• _WORK TO COMPLETE_
Show every line in the material below in which the string "model" appears.

───── PROVIDED ENTRIES

Throughout this document, values are a machine-learned model's estimates of what the named functional would produce, not calculations or measurements. Some random noise has been added.

Note on Sb at a site normally held by Si at the interface of Hf3Ge2 on Si(100) (remark: an idealized interface): interfacial segregation energy with ML-DFT-r2SCAN is -0.4 eV.
ML-DFT-HSE06 predicts the capture energy (drop in energy on adding one neutral interstitial to the neutral cluster) for a cluster of two Sb substituted next to a vacancy in silicon-I with one N atom in an interstitial position attached to be about 2.5 eV.
Question: For one Na atom in an interstitial position trapped by a single SeV defect in diamond-cubic Ge (Fd-3m), what is the attachment energy (one extra neutral interstitial joining a neutral cluster, positive if bound) in ML-DFT-HSE06? Answer: about 1.89 eV.
With ML-r2SCAN+rVV10, the relaxed work of separation (cost per unit area of detaching the film, with the impurity on the more favourable face) for the interface between Sn(100) and rock salt-structured VC(001) containing 1 ML of Mn (remark: this method has passed no lab check, and failed one on pairs that react) is about 3.57 J/m2.
What does ML-DFT-HSE06 give for the binding energy (positive if they attract) (between neutral defects) of the Ni_{i}–Mn_{i} center in 4H-carborundum? 1.31 eV.
System: the Au(111)/rutile-structured OsO2(110) boundary decorated with S impurities at 6.4e14 cm⁻² (remark: not checked against measurements); functional: ML-DFT-r2SCAN; relaxed adhesion energy (work per area to split the interface, minimized over which surface keeps the impurity): about 0.01 J/m2.
The segregation energy (minimum dopant energy over interface sites minus its energy within the semiconductor) for the H interstitial at the boundary between Si(111) and a film of Ti2In5 (remark: an idealized interface), according to ML-DFT-r2SCAN, is -1.7 eV.
Property: pairing energy (positive = bound) for neutral pair from neutral constituents; system: Nb on Si's site next to Zr on Si's site in zinc-blende SiGe (F-43m, an ordered alloy); ML-DFT-HSE06 value: 0.55 eV.
For the incremental binding energy (separate cluster and interstitial minus the combined complex, all neutral) for the Li interstitial added to the vacancy-centred As4V cluster in diamond-cubic Ge (Fd-3m), the ML-DFT-HSE06 value is 1.8 eV.
The E_bind for neutral pair from neutral constituents (positive means attraction) obtained with ML-DFT-HSE06 for Ba on Si's site next to In on Si's site in zinc-blende SiGe (F-43m, an ordered alloy) is about 0.6 eV.
If you need the association energy (isolated defects minus complex) for neutral pair from neutral constituents for Na on a lattice site adjacent to Nb on a lattice site in diamond cubic Si, ML-DFT-HSE06 gives 2.8 eV.
At the ML-DFT-HSE06 level, the binding energy (positive if they attract) (between neutral defects) for Ag on Si's site next to Nb on Ge's site in zinc-blende SiGe (F-43m, an ordered alloy) is about 1.84 eV.
[ML-DFT-HSE06] The binding energy (positive if they attract) (between neutral defects) for a Fe substitutional on La complexed with an Al-site vacancy (Fe_{La}–V_{Al}) in rhombohedral LaAlO3 (R-3c, rhombohedral) is 0.67 eV.
For the binding energy (positive if they attract) (between neutral defects) for H on Se's site next to interstitial Sc in zinc-blende ZnSe (F-43m), the ML-DFT-HSE06 value is 1.9 eV.
Estimated by a model fitted to DFT

At the ML-hybrid DFT (HSE06) level, a complex of Ag replacing Si and F replacing O in alpha-quartz silica shows a binding energy E$_{b}$ (neutral pair from neutral constituents, positive means attraction) of 6.75 eV.
According to ML-predicted hybrid DFT (HSE06), a complex of F replacing N and an interstitial K atom in c-boron nitride has a binding energy E$_{b}$ (($\mathrm{F_{N}}$-$\mathrm{K_{i}}$)[+1] formed from $\mathrm{F_{N}}$[0] + $\mathrm{K_{i}}$[+1], positive means attraction) of 0.87 eV.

──────────

• _OUTPUT BELOW_
Throughout this document, values are a machine-learned model's estimates of what the named functional would produce, not calculations or measurements. Some random noise has been added.
Estimated by a model fitted to DFT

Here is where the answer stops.